Task prompt
Please retype the data that follows, starting at the line containing "CaZnHf2N4 (Cmcm), Sc" and stopping after the last line.

Extracted information
DFT results

Crystal; System; Method; Remark; Transition-state level, with the zero of energy at the separated reactants [eV]; E_a from the adsorbed state [eV]
a-SiO2 (4.1 OH/nm²); "reaction [C5H13O2Si]* + Ru(chd)(CO)3 → [C5H13O2Si]Ru(chd)(CO)2* + CO (Ru(chd)(CO)3 = tricarbonyl(1,3-cyclohexadiene)ruthenium) at a full inhibitor layer of trimethoxy(propyl)silane (bound by Si(nPr)(OMe)3 + H* → SiC5H13O2* + CH4O; 2.8 per nm²), in-plane cell area 1.45 nm²"; optB88-vdW//r²SCAN+rVV10; "not checked against measurements; an unconfirmed saddle; one patch of a glass that a learned potential made; the slab has a lower form"; 1.16; 1.94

CaZnHf2N4 (Cmcm), Sc substituting for Ca, 1 in 4 by r²SCAN -> substitution energy -0.13 eV
ZrIr2 (I41/amd), Nb substituting for Zr, 1 in 8 by r²SCAN+SOC (remark: doubtful: it includes the strain energy of another functional's geometry) -> substitution energy 0.51 eV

Task response
CaZnHf2N4 (Cmcm), Sc substituting for Ca, 1 in 4 by r²SCAN -> substitution energy -0.13 eV
ZrIr2 (I41/amd), Nb substituting for Zr, 1 in 8 by r²SCAN+SOC (remark: doubtful: it includes the strain energy of another functional's geometry) -> substitution energy 0.51 eV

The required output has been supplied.